What to work on:
Give back all of the data exactly.

(Stored data entries)
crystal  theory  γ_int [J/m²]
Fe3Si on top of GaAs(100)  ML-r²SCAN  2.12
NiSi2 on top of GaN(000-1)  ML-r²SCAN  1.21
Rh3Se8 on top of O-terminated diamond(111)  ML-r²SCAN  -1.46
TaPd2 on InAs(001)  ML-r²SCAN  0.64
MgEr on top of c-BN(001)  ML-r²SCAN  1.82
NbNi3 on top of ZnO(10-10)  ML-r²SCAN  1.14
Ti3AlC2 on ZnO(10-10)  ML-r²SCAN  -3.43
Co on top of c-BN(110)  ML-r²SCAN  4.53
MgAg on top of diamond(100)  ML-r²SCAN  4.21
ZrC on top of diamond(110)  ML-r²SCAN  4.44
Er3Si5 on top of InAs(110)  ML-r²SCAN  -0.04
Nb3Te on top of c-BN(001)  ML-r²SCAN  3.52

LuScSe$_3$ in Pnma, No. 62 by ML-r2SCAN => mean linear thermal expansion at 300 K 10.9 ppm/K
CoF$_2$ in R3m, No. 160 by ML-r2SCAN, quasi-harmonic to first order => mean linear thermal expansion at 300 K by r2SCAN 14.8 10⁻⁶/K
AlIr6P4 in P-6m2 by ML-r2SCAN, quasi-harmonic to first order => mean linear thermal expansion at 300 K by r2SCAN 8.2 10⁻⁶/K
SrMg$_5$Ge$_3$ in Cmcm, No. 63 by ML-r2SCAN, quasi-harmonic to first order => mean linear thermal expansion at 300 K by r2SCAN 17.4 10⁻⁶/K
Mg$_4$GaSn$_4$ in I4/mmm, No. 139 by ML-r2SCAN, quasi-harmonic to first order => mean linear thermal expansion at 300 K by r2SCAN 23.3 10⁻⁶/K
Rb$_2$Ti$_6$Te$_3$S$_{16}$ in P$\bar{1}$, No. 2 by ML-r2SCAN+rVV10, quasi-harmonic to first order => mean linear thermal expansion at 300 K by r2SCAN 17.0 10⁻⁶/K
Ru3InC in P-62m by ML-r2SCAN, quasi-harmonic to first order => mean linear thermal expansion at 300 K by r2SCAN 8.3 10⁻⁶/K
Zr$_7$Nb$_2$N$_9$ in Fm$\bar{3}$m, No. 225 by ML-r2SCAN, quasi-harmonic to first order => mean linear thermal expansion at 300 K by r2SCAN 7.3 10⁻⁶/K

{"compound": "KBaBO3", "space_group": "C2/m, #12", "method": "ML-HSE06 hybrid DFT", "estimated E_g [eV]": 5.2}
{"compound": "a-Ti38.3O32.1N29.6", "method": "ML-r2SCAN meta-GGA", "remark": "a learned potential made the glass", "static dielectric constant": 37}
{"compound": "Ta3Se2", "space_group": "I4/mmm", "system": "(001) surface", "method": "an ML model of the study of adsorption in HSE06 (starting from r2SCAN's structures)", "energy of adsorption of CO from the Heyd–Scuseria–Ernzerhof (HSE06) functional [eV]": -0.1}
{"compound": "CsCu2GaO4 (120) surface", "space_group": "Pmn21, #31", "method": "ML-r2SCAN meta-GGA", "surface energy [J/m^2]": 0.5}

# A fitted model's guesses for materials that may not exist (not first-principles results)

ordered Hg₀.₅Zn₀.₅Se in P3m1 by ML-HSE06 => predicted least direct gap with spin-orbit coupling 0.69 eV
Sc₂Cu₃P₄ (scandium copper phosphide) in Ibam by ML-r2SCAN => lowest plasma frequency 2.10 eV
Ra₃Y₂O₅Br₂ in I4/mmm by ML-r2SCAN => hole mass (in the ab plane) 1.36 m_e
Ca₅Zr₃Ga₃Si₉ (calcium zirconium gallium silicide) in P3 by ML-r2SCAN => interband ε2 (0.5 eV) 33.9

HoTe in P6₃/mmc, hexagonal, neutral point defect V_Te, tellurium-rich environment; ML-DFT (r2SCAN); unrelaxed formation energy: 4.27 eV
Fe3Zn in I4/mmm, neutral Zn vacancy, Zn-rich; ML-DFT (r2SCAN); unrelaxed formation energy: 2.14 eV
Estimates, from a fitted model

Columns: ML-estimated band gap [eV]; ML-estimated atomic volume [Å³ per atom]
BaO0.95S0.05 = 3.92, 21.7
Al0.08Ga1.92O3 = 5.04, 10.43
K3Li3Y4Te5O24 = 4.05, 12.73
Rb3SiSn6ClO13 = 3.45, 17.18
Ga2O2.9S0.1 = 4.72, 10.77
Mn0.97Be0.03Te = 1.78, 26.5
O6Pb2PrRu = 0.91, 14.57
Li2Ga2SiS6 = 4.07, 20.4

Solution for this problem:
crystal  theory  γ_int [J/m²]
Fe3Si on top of GaAs(100)  ML-r²SCAN  2.12
NiSi2 on top of GaN(000-1)  ML-r²SCAN  1.21
Rh3Se8 on top of O-terminated diamond(111)  ML-r²SCAN  -1.46
TaPd2 on InAs(001)  ML-r²SCAN  0.64
MgEr on top of c-BN(001)  ML-r²SCAN  1.82
NbNi3 on top of ZnO(10-10)  ML-r²SCAN  1.14
Ti3AlC2 on ZnO(10-10)  ML-r²SCAN  -3.43
Co on top of c-BN(110)  ML-r²SCAN  4.53
MgAg on top of diamond(100)  ML-r²SCAN  4.21
ZrC on top of diamond(110)  ML-r²SCAN  4.44
Er3Si5 on top of InAs(110)  ML-r²SCAN  -0.04
Nb3Te on top of c-BN(001)  ML-r²SCAN  3.52

LuScSe$_3$ in Pnma, No. 62 by ML-r2SCAN => mean linear thermal expansion at 300 K 10.9 ppm/K
CoF$_2$ in R3m, No. 160 by ML-r2SCAN, quasi-harmonic to first order => mean linear thermal expansion at 300 K by r2SCAN 14.8 10⁻⁶/K
AlIr6P4 in P-6m2 by ML-r2SCAN, quasi-harmonic to first order => mean linear thermal expansion at 300 K by r2SCAN 8.2 10⁻⁶/K
SrMg$_5$Ge$_3$ in Cmcm, No. 63 by ML-r2SCAN, quasi-harmonic to first order => mean linear thermal expansion at 300 K by r2SCAN 17.4 10⁻⁶/K
Mg$_4$GaSn$_4$ in I4/mmm, No. 139 by ML-r2SCAN, quasi-harmonic to first order => mean linear thermal expansion at 300 K by r2SCAN 23.3 10⁻⁶/K
Rb$_2$Ti$_6$Te$_3$S$_{16}$ in P$\bar{1}$, No. 2 by ML-r2SCAN+rVV10, quasi-harmonic to first order => mean linear thermal expansion at 300 K by r2SCAN 17.0 10⁻⁶/K
Ru3InC in P-62m by ML-r2SCAN, quasi-harmonic to first order => mean linear thermal expansion at 300 K by r2SCAN 8.3 10⁻⁶/K
Zr$_7$Nb$_2$N$_9$ in Fm$\bar{3}$m, No. 225 by ML-r2SCAN, quasi-harmonic to first order => mean linear thermal expansion at 300 K by r2SCAN 7.3 10⁻⁶/K

{"compound": "KBaBO3", "space_group": "C2/m, #12", "method": "ML-HSE06 hybrid DFT", "estimated E_g [eV]": 5.2}
{"compound": "a-Ti38.3O32.1N29.6", "method": "ML-r2SCAN meta-GGA", "remark": "a learned potential made the glass", "static dielectric constant": 37}
{"compound": "Ta3Se2", "space_group": "I4/mmm", "system": "(001) surface", "method": "an ML model of the study of adsorption in HSE06 (starting from r2SCAN's structures)", "energy of adsorption of CO from the Heyd–Scuseria–Ernzerhof (HSE06) functional [eV]": -0.1}
{"compound": "CsCu2GaO4 (120) surface", "space_group": "Pmn21, #31", "method": "ML-r2SCAN meta-GGA", "surface energy [J/m^2]": 0.5}

# A fitted model's guesses for materials that may not exist (not first-principles results)

ordered Hg₀.₅Zn₀.₅Se in P3m1 by ML-HSE06 => predicted least direct gap with spin-orbit coupling 0.69 eV
Sc₂Cu₃P₄ (scandium copper phosphide) in Ibam by ML-r2SCAN => lowest plasma frequency 2.10 eV
Ra₃Y₂O₅Br₂ in I4/mmm by ML-r2SCAN => hole mass (in the ab plane) 1.36 m_e
Ca₅Zr₃Ga₃Si₉ (calcium zirconium gallium silicide) in P3 by ML-r2SCAN => interband ε2 (0.5 eV) 33.9

HoTe in P6₃/mmc, hexagonal, neutral point defect V_Te, tellurium-rich environment; ML-DFT (r2SCAN); unrelaxed formation energy: 4.27 eV
Fe3Zn in I4/mmm, neutral Zn vacancy, Zn-rich; ML-DFT (r2SCAN); unrelaxed formation energy: 2.14 eV
Estimates, from a fitted model

Columns: ML-estimated band gap [eV]; ML-estimated atomic volume [Å³ per atom]
BaO0.95S0.05 = 3.92, 21.7
Al0.08Ga1.92O3 = 5.04, 10.43
K3Li3Y4Te5O24 = 4.05, 12.73
Rb3SiSn6ClO13 = 3.45, 17.18
Ga2O2.9S0.1 = 4.72, 10.77
Mn0.97Be0.03Te = 1.78, 26.5
O6Pb2PrRu = 0.91, 14.57
Li2Ga2SiS6 = 4.07, 20.4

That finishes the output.